YOUR OBJECTIVE: Each line from the beginning of the entries below through the line that includes "silver cadmium aluminum" must be returned exactly as given.

(Items listed in a dataset)
====

NaLiAs2S4 (space group P1); at 0 K, r2SCAN+rVV10; maximum clamped Pockels coefficient r^S 19.60 pm/V; largest n³r at constant strain 416.2 pm/V; constant-strain n³r normalised by the permittivity along the field for the most favourable direction 28.84 pm/V
Ag2BeSiTe4 (space group I-4, no. 82); at 0 K, r2SCAN; maximum clamped Pockels coefficient r^S 5.88 pm/V; constant-strain n³r normalised by the permittivity along the field for the most favourable direction 14.78 pm/V; largest n³r at constant strain 158.3 pm/V
NaScSnO4 (space group Pmc21); at 0 K, r2SCAN+rVV10; maximum clamped Pockels coefficient r^S 2.18 pm/V; largest n³r at constant strain 14.7 pm/V; constant-strain n³r normalised by the permittivity along the field for the most favourable direction 1.26 pm/V
C6N6O3 (space group P21, no. 4); at 0 K, r2SCAN+rVV10; maximum clamped Pockels coefficient r^S 0.76 pm/V; largest n³r at constant strain 4.5 pm/V; constant-strain n³r normalised by the permittivity along the field for the most favourable direction 1.66 pm/V
silver cadmium aluminum telluride AgCdAlTe3 (space group C222, no. 21); at 0 K, r2SCAN; maximum clamped Pockels coefficient r^S 4.96 pm/V; largest n³r at constant strain 103.6 pm/V; constant-strain n³r normalised by the permittivity along the field for the most favourable direction 10.29 pm/V
Ag2GeMgS4 (space group Pc, no. 7); at 0 K, r2SCAN; maximum clamped Pockels coefficient r^S 3.01 pm/V; largest n³r at constant strain 41.0 pm/V; constant-strain n³r normalised by the permittivity along the field for the most favourable direction 5.06 pm/V
wurtz-kesterite Ag2S4SiZn; at 0 K, r2SCAN; maximum clamped Pockels coefficient r^S 2.86 pm/V; largest clamped electro-optic figure of merit n³r/ε with ε along the field 4.81 pm/V; clamped Pockels figure of merit n³r maximised over direction 41.5 pm/V
KSbB2O6 (space group Cc); at 0 K, r2SCAN; maximum clamped Pockels coefficient r^S 0.98 pm/V; largest clamped electro-optic figure of merit n³r/ε with ε along the field 0.60 pm/V; clamped Pockels figure of merit n³r maximised over direction 4.4 pm/V
CuSe7SiY3 (space group P63, no. 173); at 0 K, r2SCAN; maximum clamped Pockels coefficient r^S 0.93 pm/V; constant-strain n³r normalised by the permittivity along the field for the most favourable direction 1.24 pm/V; largest n³r at constant strain 21.5 pm/V
defect chalcopyrite zinc gallium selenide; at 0 K, r2SCAN; maximum clamped Pockels coefficient r^S 3.85 pm/V; largest clamped electro-optic figure of merit n³r/ε with ε along the field 6.90 pm/V; clamped Pockels figure of merit n³r maximised over direction 67.4 pm/V
cadmium zinc telluride Cd4ZnTe5 (space group R3m, no. 160); at 0 K, r2SCAN; maximum clamped Pockels coefficient r^S 6.93 pm/V; constant-strain n³r normalised by the permittivity along the field for the most favourable direction 13.71 pm/V; largest n³r at constant strain 147.1 pm/V
Ga2Se2Te (space group I41md, no. 109); at 0 K, r2SCAN; maximum clamped Pockels coefficient r^S 1.79 pm/V; largest clamped electro-optic figure of merit n³r/ε with ε along the field 3.40 pm/V; clamped Pockels figure of merit n³r maximised over direction 26.1 pm/V
BrCaNd3O4Se2 (space group Amm2, no. 38); at 0 K, r2SCAN+rVV10; maximum clamped Pockels coefficient r^S 2.17 pm/V; clamped Pockels figure of merit n³r maximised over direction 25.6 pm/V; constant-strain n³r normalised by the permittivity along the field for the most favourable direction 2.77 pm/V
As2BaS4 (space group P1, no. 1); at 0 K, r2SCAN+rVV10; maximum clamped Pockels coefficient r^S 26.71 pm/V; largest n³r at constant strain 606.3 pm/V; constant-strain n³r normalised by the permittivity along the field for the most favourable direction 36.18 pm/V
magnesium zinc oxide MgZn4O5 (space group Cmc21, no. 36); at 0 K, r2SCAN; maximum clamped Pockels coefficient r^S 3.55 pm/V; clamped Pockels figure of merit n³r maximised over direction 27.8 pm/V; largest clamped electro-optic figure of merit n³r/ε with ε along the field 3.16 pm/V
Ag2SiTe4Zn (space group I-4, no. 82); at 0 K, r2SCAN; maximum clamped Pockels coefficient r^S 6.87 pm/V; largest clamped electro-optic figure of merit n³r/ε with ε along the field 17.02 pm/V; clamped Pockels figure of merit n³r maximised over direction 192.2 pm/V
CdZn3S4 (space group I-42m); at 0 K, r2SCAN; maximum clamped Pockels coefficient r^S 2.52 pm/V; largest clamped electro-optic figure of merit n³r/ε with ε along the field 3.67 pm/V; clamped Pockels figure of merit n³r maximised over direction 32.2 pm/V
calcium zinc selenide CaZn2Se3 (space group Cc, no. 9); at 0 K, r2SCAN; maximum clamped Pockels coefficient r^S 3.80 pm/V; largest clamped electro-optic figure of merit n³r/ε with ε along the field 5.35 pm/V; clamped Pockels figure of merit n³r maximised over direction 47.6 pm/V
fluorosulfuryl azide (space group Cc, no. 9); at 0 K, r2SCAN+rVV10; maximum clamped Pockels coefficient r^S 2.45 pm/V; largest n³r at constant strain 9.0 pm/V; constant-strain n³r normalised by the permittivity along the field for the most favourable direction 3.36 pm/V
boron carbide (space group Cm, no. 8); at 0 K, r2SCAN; maximum clamped Pockels coefficient r^S 0.23 pm/V; constant-strain n³r normalised by the permittivity along the field for the most favourable direction 0.549 pm/V; largest n³r at constant strain 4.0 pm/V
AsCdP (space group I212121, no. 24); at 0 K, r2SCAN; maximum clamped Pockels coefficient r^S 0.56 pm/V; constant-strain n³r normalised by the permittivity along the field for the most favourable direction 1.19 pm/V; largest n³r at constant strain 20.3 pm/V
As4Ga4SZn (space group R3m, no. 160); at 0 K, r2SCAN+rVV10; maximum clamped Pockels coefficient r^S 2.62 pm/V; largest n³r at constant strain 83.8 pm/V; constant-strain n³r normalised by the permittivity along the field for the most favourable direction 6.71 pm/V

====

OUTPUT FOR THIS TASK:
NaLiAs2S4 (space group P1); at 0 K, r2SCAN+rVV10; maximum clamped Pockels coefficient r^S 19.60 pm/V; largest n³r at constant strain 416.2 pm/V; constant-strain n³r normalised by the permittivity along the field for the most favourable direction 28.84 pm/V
Ag2BeSiTe4 (space group I-4, no. 82); at 0 K, r2SCAN; maximum clamped Pockels coefficient r^S 5.88 pm/V; constant-strain n³r normalised by the permittivity along the field for the most favourable direction 14.78 pm/V; largest n³r at constant strain 158.3 pm/V
NaScSnO4 (space group Pmc21); at 0 K, r2SCAN+rVV10; maximum clamped Pockels coefficient r^S 2.18 pm/V; largest n³r at constant strain 14.7 pm/V; constant-strain n³r normalised by the permittivity along the field for the most favourable direction 1.26 pm/V
C6N6O3 (space group P21, no. 4); at 0 K, r2SCAN+rVV10; maximum clamped Pockels coefficient r^S 0.76 pm/V; largest n³r at constant strain 4.5 pm/V; constant-strain n³r normalised by the permittivity along the field for the most favourable direction 1.66 pm/V
silver cadmium aluminum telluride AgCdAlTe3 (space group C222, no. 21); at 0 K, r2SCAN; maximum clamped Pockels coefficient r^S 4.96 pm/V; largest n³r at constant strain 103.6 pm/V; constant-strain n³r normalised by the permittivity along the field for the most favourable direction 10.29 pm/V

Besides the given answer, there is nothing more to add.